▶ WHAT YOU SHOULD DO:
Write out the entries below exactly. End with the line that contains "temperature 5e+20 cm⁻³".

Records contained in a dataset:
Calculated properties

* TlSb₄F₁₃ (space group I4̄): DFT (r2SCAN) DOS effective mass md* of the conduction band 1.5 m_0, Nc at room temperature 4.5e+19 cm⁻³, energy difference between the first and second conduction bands 0.38 eV, effective mass (holes) 6.2 m_0, effective hole mass for density of states calculations 6.4 m_0, Nv at room temperature 4.1e+20 cm⁻³
* CsCeSn₂Br₈ (space group P1̄): r²SCAN+U DOS effective mass md* of the conduction band 12 m_0, Nc at room temperature 1e+21 cm⁻³, separation between the lowest conduction band and the next one of the same spin 0.00 eV, energy distance to the bottom of the conduction band of opposite spin 0.76 eV, effective hole mass for density of states calculations 18 m_0, Nv at room temperature 2e+21 cm⁻³
* CoSn₃(PO₄)₄ (space group Pm): r²SCAN+U DOS effective mass md* of the conduction band 1.1 m_0, Nc at room temperature 2.8e+19 cm⁻³, separation between the lowest conduction band and the next one of the same spin 0.60 eV, effective mass (holes) 2.0 m_0, effective hole mass for density of states calculations 3.5 m_0, Nv at room temperature 1.7e+20 cm⁻³
* CaMoF₅ (space group P2₁/c): r²SCAN+U DOS effective mass md* of the conduction band 2.2 m_0, Nc at room temperature 8e+19 cm⁻³, separation between the lowest conduction band and the next one of the same spin 0.00 eV, energy distance to the bottom of the conduction band of opposite spin 0.42 eV, effective hole mass for density of states calculations 16 m_0, Nv at room temperature 1.7e+21 cm⁻³
* Ba₂AuScO₆ (space group R3̄m): DFT (r2SCAN) DOS effective mass md* of the conduction band 31 m_0, Nc at room temperature 4.4e+21 cm⁻³, energy difference between the first and second conduction bands 0.00 eV, effective mass (holes) 3.0 m_0, effective hole mass for density of states calculations 7.3 m_0, Nv at room temperature 5e+20 cm⁻³
* (NH₄)₂S₂O₈ (space group P2₁/c): r²SCAN+rVV10 DOS effective mass md* of the conduction band 24 m_0, Nc at room temperature 3e+21 cm⁻³, energy difference between the first and second conduction bands 0.00 eV, effective mass (holes) 36 m_0, effective hole mass for density of states calculations 24 m_0, Nv at room temperature 2.9e+21 cm⁻³
* BaFePoO₆ (space group C2): r²SCAN+U DOS effective mass md* of the conduction band 1.7 m_0, Nc at room temperature 5.6e+19 cm⁻³, separation between the lowest conduction band and the next one of the same spin 1.39 eV, energy distance to the bottom of the conduction band of opposite spin 0.21 eV, effective mass (holes) 5.2 m_0, effective hole mass for density of states calculations 4.1 m_0
* C₂₀H₂₀AgF₆N₄P (space group I4̄): r²SCAN+rVV10 DOS effective mass md* of the conduction band 3.6 m_0, Nc at room temperature 1.7e+20 cm⁻³, energy difference between the first and second conduction bands 0.01 eV, effective hole mass for density of states calculations 24 m_0, Nv at room temperature 2.9e+21 cm⁻³, VB1–VB2 splitting 0.72 eV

▶ TASK OUTPUT:
Calculated properties

* TlSb₄F₁₃ (space group I4̄): DFT (r2SCAN) DOS effective mass md* of the conduction band 1.5 m_0, Nc at room temperature 4.5e+19 cm⁻³, energy difference between the first and second conduction bands 0.38 eV, effective mass (holes) 6.2 m_0, effective hole mass for density of states calculations 6.4 m_0, Nv at room temperature 4.1e+20 cm⁻³
* CsCeSn₂Br₈ (space group P1̄): r²SCAN+U DOS effective mass md* of the conduction band 12 m_0, Nc at room temperature 1e+21 cm⁻³, separation between the lowest conduction band and the next one of the same spin 0.00 eV, energy distance to the bottom of the conduction band of opposite spin 0.76 eV, effective hole mass for density of states calculations 18 m_0, Nv at room temperature 2e+21 cm⁻³
* CoSn₃(PO₄)₄ (space group Pm): r²SCAN+U DOS effective mass md* of the conduction band 1.1 m_0, Nc at room temperature 2.8e+19 cm⁻³, separation between the lowest conduction band and the next one of the same spin 0.60 eV, effective mass (holes) 2.0 m_0, effective hole mass for density of states calculations 3.5 m_0, Nv at room temperature 1.7e+20 cm⁻³
* CaMoF₅ (space group P2₁/c): r²SCAN+U DOS effective mass md* of the conduction band 2.2 m_0, Nc at room temperature 8e+19 cm⁻³, separation between the lowest conduction band and the next one of the same spin 0.00 eV, energy distance to the bottom of the conduction band of opposite spin 0.42 eV, effective hole mass for density of states calculations 16 m_0, Nv at room temperature 1.7e+21 cm⁻³
* Ba₂AuScO₆ (space group R3̄m): DFT (r2SCAN) DOS effective mass md* of the conduction band 31 m_0, Nc at room temperature 4.4e+21 cm⁻³, energy difference between the first and second conduction bands 0.00 eV, effective mass (holes) 3.0 m_0, effective hole mass for density of states calculations 7.3 m_0, Nv at room temperature 5e+20 cm⁻³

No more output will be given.